Copy the records below word for word. Stop after the line that contains "solute -1.43 eV".

AVAILABLE RECORDS:

========================================================================

* SiO<sub>2</sub>/HfO<sub>2</sub> (amorphous, oxide dipole layer with Po/Zr = 50/50): ML-r²SCAN (remark: a learned potential made the glass; this method failed a lab check; the HfO2 is largely crystalline) V<sub>th</sub> shift -0.679 V
* monolayer PdS2 on Td-MoTe2: ML-r2SCAN+rVV10 with HSE06 band edges (remark: this method failed a lab check) n-type Schottky barrier 0.85 eV
* amorphous Si38S24Te24In14: ML-r2SCAN+rVV10 (remark: a learned potential made the glass) mass density (ρ) 3.79 g cm⁻³
* Zr (space group P6/mmm), dilute S solute: ML-r²SCAN heat of solution with respect to the pure elemental solute -1.43 eV
* Pmn21 WTe2(001) on Pmn21 Cu3PSe4(010): ML-r2SCAN+rVV10 with HSE06 band edges (remark: this method failed a lab check) n-type Schottky barrier 0.47 eV
* O6 Po2 Si1 (space group Pbcn), (100) surface: ML-r²SCAN γ<sub>surf</sub> 0.77 J/m²
* Fd-3m NdMg2(110) on Fm-3m LiF(100): ML-r2SCAN+rVV10 with HSE06 band edges (remark: this method failed a lab check; 4f levels left out) n-type Schottky barrier 4.30 eV
* Br4 F1 (space group C2/m): ML-HSE estimated energy gap 2.15 eV
* Ag1 Pd4 Sc5 (space group P4/mmm): ML-r²SCAN estimated energy gap 0.00 eV
* amorphous HfTiNbLaO<sub>x</sub> (Hf:Ti:Nb:La = 52:22:13:13): ML-r²SCAN (remark: a learned potential made the glass) static k value 22.1
* 1L-WS<sub>2</sub> on a HfTe<sub>2</sub> electrode: ML-r2SCAN+rVV10 unrelaxed W<sub>sep</sub> 0.26 J/m²
* Im-3m Na(100) on I4/mcm SrS2(001), fit 2: ML-r2SCAN+rVV10 (remark: this method failed a lab check) work of interfacial separation 1.85 J/m²
* amorphous Ga–S (38 at.% Ga and 62 at.% S): ML-r²SCAN (remark: a learned potential made the glass) static k value 9.8
* Cr1 Ni3 Si2 Y3 (space group P-62m): ML-r²SCAN bulk modulus B 104 GPa
* amorphous Si92Ta8 at 2.577 g/cm³: ML-r2SCAN+rVV10 (remark: a learned potential made the glass) formation energy relative to the pure elements 0.24 eV per atom
* 1L-PtS<sub>2</sub> on a NiSi<sub>2</sub>(111) electrode: ML-r2SCAN+rVV10 with HSE06 band edges (remark: this method failed a lab check) n-type Schottky barrier 0.93 eV
* Pb2(BO3)Br (space group P321), Si on B's site, in the growth that favours it most: ML-r2SCAN with HSE06 band edges (remark: further charges may be stable) formation energy with the Fermi level at midgap 1.82 eV
* Sc2Cr3O12 (space group Pbcn), I on O's site: ML-HSE (remark: further charges may be stable) (0/-) CTL above the VBM 3.79 eV
* gallium tantalate (GaTaO<sub>4</sub>) (space group Pbcn), neutral Ga vacancy, Ga-rich: ML-r²SCAN defect formation enthalpy ΔH<sub>f</sub> 9.49 eV
* Cu2SiS3 (space group Cc), P on Si's site: ML-HSE (remark: further charges may be stable) (0/-) CTL above the VBM 1.08 eV
* Cu1 Mg1 O4 V1 (space group Cmcm), (061) surface: ML-r²SCAN γ<sub>surf</sub> 0.75 J/m²
* Si(111) covered by Sc<sub>5</sub>Si<sub>3</sub>, with Pd segregation: ML-r2SCAN with HSE06 band edges (remark: this method failed a lab check) n-type Schottky barrier 0.26 eV
* YOF(0001) [R-3m]/CaGa<sub>2</sub>As<sub>2</sub>(10-14) [R-3m] junction: ML-r2SCAN+rVV10 (remark: this method failed a lab check) work of interfacial separation 0.43 J/m²
* MoTe<sub>2</sub>(0001) [P6<sub>3</sub>/mmc]/MgGeP<sub>2</sub>(001) [I-42d] junction: ML-r2SCAN+rVV10 (remark: this method failed a lab check) work of interfacial separation 0.33 J/m²
* C<sub>2</sub>H<sub>4</sub>N<sub>12</sub> (space group P2<sub>1</sub>/c), H on the C site, in the growth that favours it most: ML-r2SCAN with HSE06 band edges (remark: further charges may be stable) formation energy with the Fermi level at midgap 1.28 eV
* double perovskite La<sub>2</sub>MgHfO<sub>6</sub>: ML-PBE0 high-frequency dielectric constant ε<sub>∞</sub> 4.08
* Sn-ended Ti<sub>2</sub>SnC(0001)/Cd(0001) interface: ML-r2SCAN+rVV10 (remark: this method failed a lab check) work of separation (WoS) 1.20 J/m²
* Er3Cr4SbH24 (space group P21/c): ML-r²SCAN effective mass of holes 8.1 m_e
* BL LuHBr<sub>2</sub>: ML-r2SCAN+rVV10 (remark: this method failed a lab check) interlayer separation energy 0.217 J/m²
* amorphous Ge–Si–Te–Se (23 at.% Ge, 9 at.% Si, 47 at.% Te and 21 at.% Se): ML-r2SCAN+D3 (remark: a learned potential made the glass) estimated bandgap without tail states 1.13 eV
* Ca1 Pd1 Zn3 (space group I4mm): ML-r²SCAN ΔE<sub>f</sub> -0.41 eV per atom
* amorphous Hf64Ba29Ti7 oxide: ML-r2SCAN+rVV10 (remark: a learned potential made the glass) mass density (ρ) 7.55 g cm⁻³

Neural-network predictions (not first-principles results):

With an ML model of the study of adsorption in HSE06 (starting from r2SCAN's structures), we obtain for the (0001) surface plane of C$_{2}$GaNb$_{3}$ (space group P6$_{3}$/mmc) a HSE06 ΔE$_{ads}$(S) of -3.40 eV.
Calculations on the (110) surface plane of As$_{2}$CdSn (space group I-42d) with ML-RPBE yield a RPBE adsorption energy of C of 4.10 eV.
Calculations on the (010) surface plane of Co$_{12}$Gd$_{4}$MgNi$_{3}$Pt$_{4}$ (space group Cmm2) with an ML model of the study of adsorption in HSE06 (starting from r2SCAN's structures) yield a HSE06 ΔE$_{ads}$(N) of -0.69 eV.
Calculations on the (112) surface plane of Eu$_{5}$Ge$_{3}$ (space group I4/mcm) with ML-r²SCAN yield an adsorption energy of OH calculated with the r²SCAN functional of -2.44 eV.
With an ML model of the study of adsorption in HSE06 (starting from r2SCAN's structures), we obtain for the (10-10) surface plane of CoSn (space group P6/mmm) a HSE06 ΔE$_{ads}$(O) of -0.10 eV.
Calculations on the (21-34) surface of CdSc3S6 (space group R-3) with ML-r²SCAN yield a H adsorption energy (r2SCAN) of -0.81 eV.
Calculations on the (310) surface of LuIn2 (space group Fd-3m) with ML-r²SCAN yield an adsorption energy of OH calculated with the r²SCAN functional of -2.19 eV.
Calculations on the (111) surface of MnRhF3 (space group Cmcm) with ML-r²SCAN yield a H adsorption energy (r2SCAN) of -0.72 eV.
With ML-RPBE, we obtain for the (010) surface of U2Sn2Pt17Au (space group Cmmm) a RPBE adsorption energy of S of -0.61 eV.
Calculations on the (31-1) surface plane of CGaSc$_{2}$ (space group C2/c) with ML-RPBE yield a RPBE adsorption energy of N of -1.46 eV.
With ML-RPBE, we obtain for the (211) surface plane of BCo$_{2}$ (space group I4/mcm) an adsorption energy of OH calculated with the RPBE functional of -0.31 eV.
Calculations on the (101) surface plane of Au$_{2}$BaS$_{2}$ (space group I4$_{1}$/amd) with an ML model of the study of adsorption in HSE06+D4 (starting from r2SCAN's structures) yield a N* adsorption energy ΔE$_{ads}$ (hybrid DFT, HSE06+D4) of 2.23 eV.
With ML-RPBE, we obtain for the (111) surface of HfIn3 (space group Pm-3m) a RPBE adsorption energy of N of -0.46 eV.
With ML-RPBE, we obtain for the (111) surface plane of IrLuPb (space group F-43m) an adsorption energy of CH$_{3}$ calculated with the RPBE functional of 0.52 eV.
With ML-RPBE, we obtain for the (101) surface of Zr2Mn17 (space group Cm) a RPBE adsorption energy of C of 0.77 eV.
Calculations on the (010) surface plane of NbTiZr (space group C2/m) with an ML model of the study of adsorption in HSE06+D4 (starting from r2SCAN's structures) yield a ΔE$_{ads}$(HCOO) at the HSE06-D4 level of -3.88 eV.
Calculations on the (111) surface plane of Al$_{16}$Ir$_{7}$Zr$_{6}$ (space group Fm-3m) with ML-RPBE yield a RPBE adsorption energy of N of -2.38 eV.
Calculations on the (110) surface of Ni3Bi2Se2 (space group I213) with ML-RPBE yield an adsorption energy of CO calculated with the RPBE functional of -1.61 eV.
Calculations on the (10-12) surface plane of N$_{6}$Re$_{3}$Ta (space group P6$_{3}$/mcm) with ML-RPBE yield an adsorption energy of CO calculated with the RPBE functional of -1.65 eV.
Calculations on the (10-12) surface plane of CuNi$_{2}$Sb (space group P6$_{3}$/mmc) with ML-BEEF-vdW, on RPBE's structures yield a BEEF-vdW adsorption energy of CH$_{3}$ of 0.84 eV.
With ML-r²SCAN, we obtain for the (0001) surface plane of Al$_{6}$Co$_{10}$Si (space group P-31m) an adsorption energy of CO calculated with the r²SCAN functional of -2.04 eV.
Calculations on the (0001) surface plane of Hf$_{2}$In$_{2}$N$_{3}$Ta$_{2}$ (space group P-3m1) with an ML model of the study of adsorption in HSE06+D4 (starting from r2SCAN's structures) yield an O* adsorption energy ΔE$_{ads}$ (hybrid DFT, HSE06+D4) of 0.42 eV.
Calculations on the (10-10) surface plane of PdSb (space group P6$_{3}$/mmc) with ML-RPBE yield a RPBE adsorption energy of H of 0.16 eV.
With ML-r²SCAN, we obtain for the (11-21) surface plane of AuPt$_{7}$Ti$_{8}$Y$_{7}$ (space group P-62m) a S adsorption energy (r2SCAN) of -3.82 eV.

# Predictions of a model fitted to DFT

When the interface of In<sub>0.875</sub>Al<sub>0.125</sub>As<sub>0.5625</sub>P<sub>0.4375</sub> with In<sub>0.5625</sub>Al<sub>0.4375</sub>As on InP<sub>0.3125</sub>Sb<sub>0.6875</sub>(001) is calculated with ML-HSE06 + spin-orbit coupling (remark: this method failed a lab check), the barrier height for holes going from the first layer to the second layer is 0.0 eV.

When In0.125Al0.875As0.375P0.625/AlAs on GaAs(110) is calculated with ML-HSE06 + spin-orbit coupling (remark: this method failed a lab check), the barrier height for holes going from the first layer to the second layer is -0.2 eV.

When the interface of Ge with In<sub>0.5</sub>Al<sub>0.1875</sub>Ga<sub>0.3125</sub>P on Si(110) is calculated with ML-HSE06 + spin-orbit coupling (remark: this method failed a lab check), the barrier height for holes going from the first layer to the second layer is 1.1 eV.

When the interface of In<sub>0.1875</sub>Al<sub>0.25</sub>Ga<sub>0.5625</sub>As with InP on GaAs(110) is calculated with ML-HSE06 + spin-orbit coupling (remark: this method failed a lab check), the barrier height for holes going from the first layer to the second layer is 0.2 eV.

We ran ML-HSE06 + spin-orbit coupling on the interface of ZnS<sub>0.9375</sub>Se<sub>0.0625</sub> with Si<sub>0.84375</sub>Ge<sub>0.15625</sub> on Al<sub>0.4375</sub>Ga<sub>0.5625</sub>As(001) (remark: this method failed a lab check) and found that its barrier height for holes going from the first layer to the second layer is -1.3 eV.

When the interface of In<sub>0.1875</sub>Ga<sub>0.8125</sub>As<sub>0.1875</sub>Sb<sub>0.8125</sub> with InAs on GaAs(001) is calculated with ML-HSE06 + spin-orbit coupling (remark: this method failed a lab check), the barrier height for holes going from the first layer to the second layer is 0.7 eV.

When the interface of Zn<sub>0.5625</sub>Cd<sub>0.4375</sub>Se with InAs<sub>0.5</sub>P<sub>0.5</sub> on InP(001) is calculated with ML-HSE06 + spin-orbit coupling (remark: this method failed a lab check), the barrier height for holes going from the first layer to the second layer is -0.7 eV.

When the interface of Al<sub>0.125</sub>In<sub>0.875</sub>As<sub>0.875</sub>Sb<sub>0.125</sub> with AlAs on InP(001) is calculated with ML-HSE06 + spin-orbit coupling (remark: this method failed a lab check), the barrier height for holes going from the first layer to the second layer is 0.6 eV.

We ran ML-HSE06 + spin-orbit coupling on the interface of InAs<sub>0.5625</sub>P<sub>0.4375</sub> with Al<sub>0.8125</sub>Ga<sub>0.1875</sub>As<sub>0.375</sub>Sb<sub>0.625</sub> on MgSe(001) (remark: this method failed a lab check) and found that its barrier height for holes going from the first layer to the second layer is -0.3 eV.

We ran ML-HSE06 + spin-orbit coupling on In0.75Al0.25As0.3125P0.125Sb0.5625/Zn0.3125Mg0.6875Te on CdTe(110) (remark: this method failed a lab check) and found that its barrier height for holes going from the first layer to the second layer is 1.0 eV.

When the interface of In<sub>0.5</sub>Al<sub>0.5</sub>As<sub>0.3125</sub>P<sub>0.6875</sub> with Al<sub>0.875</sub>Ga<sub>0.125</sub>As<sub>0.875</sub>P<sub>0.125</sub> on GaAs(110) is calculated with ML-HSE06 + spin-orbit coupling (remark: this method failed a lab check), the barrier height for holes going from the first layer to the second layer is 0.0 eV.

We ran ML-HSE06 + spin-orbit coupling on Ge/GaAs0.625Sb0.375 on In0.5Al0.5As(001) (remark: this method failed a lab check) and found that its barrier height for holes going from the first layer to the second layer is 0.3 eV.

We ran ML-HSE06 + spin-orbit coupling on GaAs/AlSb on InP(110) (remark: this method failed a lab check) and found that its barrier height for holes going from the first layer to the second layer is -0.3 eV.

We ran ML-HSE06 + spin-orbit coupling on In0.9375Ga0.0625As/Zn0.1875Mg0.8125S on GaAs(001) (remark: this method failed a lab check) and found that its barrier height for holes going from the first layer to the second layer is 2.5 eV.

We ran ML-HSE06 + spin-orbit coupling on the interface of GaAs<sub>0.875</sub>P<sub>0.125</sub> with MgSe on InP(001) (remark: this method failed a lab check) and found that its barrier height for holes going from the first layer to the second layer is 1.9 eV.

We ran ML-HSE06 + spin-orbit coupling on the interface of Al<sub>0.5</sub>Ga<sub>0.5</sub>N with In<sub>0.25</sub>Al<sub>0.3125</sub>Ga<sub>0.4375</sub>N on Al<sub>0.1875</sub>Ga<sub>0.8125</sub>N(10−10) (remark: this method failed a lab check) and found that its barrier height for holes going from the first layer to the second layer is -0.4 eV.

When the interface of In<sub>0.875</sub>Al<sub>0.125</sub>As with MgSe<sub>0.875</sub>Te<sub>0.125</sub> on InP(001) is calculated with ML-HSE06 + spin-orbit coupling (remark: this method failed a lab check), the barrier height for holes going from the first layer to the second layer is 1.4 eV.

When the interface of In<sub>0.625</sub>Ga<sub>0.375</sub>As<sub>0.6875</sub>P<sub>0.3125</sub> with In<sub>0.9375</sub>Ga<sub>0.0625</sub>P on GaAs(001) is calculated with ML-HSE06 + spin-orbit coupling (remark: this method failed a lab check), the barrier height for holes going from the first layer to the second layer is 0.4 eV.

We ran ML-HSE06 + spin-orbit coupling on In0.3125Al0.3125Ga0.375P/In0.5Al0.375Ga0.125P on GaAs(001) (remark: this method failed a lab check) and found that its barrier height for holes going from the first layer to the second layer is 0.1 eV.

When the interface of In<sub>0.0625</sub>Al<sub>0.9375</sub>N with Mg<sub>0.25</sub>Cd<sub>0.0625</sub>Zn<sub>0.6875</sub>O on GaN(10−10) is calculated with ML-HSE06 + spin-orbit coupling (remark: this method failed a lab check), the barrier height for holes going from the first layer to the second layer is -0.4 eV.

When the interface of AlSb with In<sub>0.125</sub>Al<sub>0.5625</sub>Ga<sub>0.3125</sub>Sb on GaAs(001) is calculated with ML-HSE06 + spin-orbit coupling (remark: this method failed a lab check), the barrier height for holes going from the first layer to the second layer is -0.3 eV.

When the interface of Zn<sub>0.6875</sub>Cd<sub>0.3125</sub>Te with MgSe on CdTe(001) is calculated with ML-HSE06 + spin-orbit coupling (remark: this method failed a lab check), the barrier height for holes going from the first layer to the second layer is 1.4 eV.

We ran ML-HSE06 + spin-orbit coupling on the interface of GaSb with Al<sub>0.375</sub>Ga<sub>0.625</sub>Sb on In<sub>0.625</sub>Al<sub>0.375</sub>As(001) (remark: this method failed a lab check) and found that its barrier height for holes going from the first layer to the second layer is 0.2 eV.

We ran ML-HSE06 + spin-orbit coupling on In0.0625Ga0.9375As0.875P0.125/Al0.9375Ga0.0625As on GaAs(001) (remark: this method failed a lab check) and found that its barrier height for holes going from the first layer to the second layer is 0.5 eV.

========================================================================

RESULT OF THIS TASK:
* SiO<sub>2</sub>/HfO<sub>2</sub> (amorphous, oxide dipole layer with Po/Zr = 50/50): ML-r²SCAN (remark: a learned potential made the glass; this method failed a lab check; the HfO2 is largely crystalline) V<sub>th</sub> shift -0.679 V
* monolayer PdS2 on Td-MoTe2: ML-r2SCAN+rVV10 with HSE06 band edges (remark: this method failed a lab check) n-type Schottky barrier 0.85 eV
* amorphous Si38S24Te24In14: ML-r2SCAN+rVV10 (remark: a learned potential made the glass) mass density (ρ) 3.79 g cm⁻³
* Zr (space group P6/mmm), dilute S solute: ML-r²SCAN heat of solution with respect to the pure elemental solute -1.43 eV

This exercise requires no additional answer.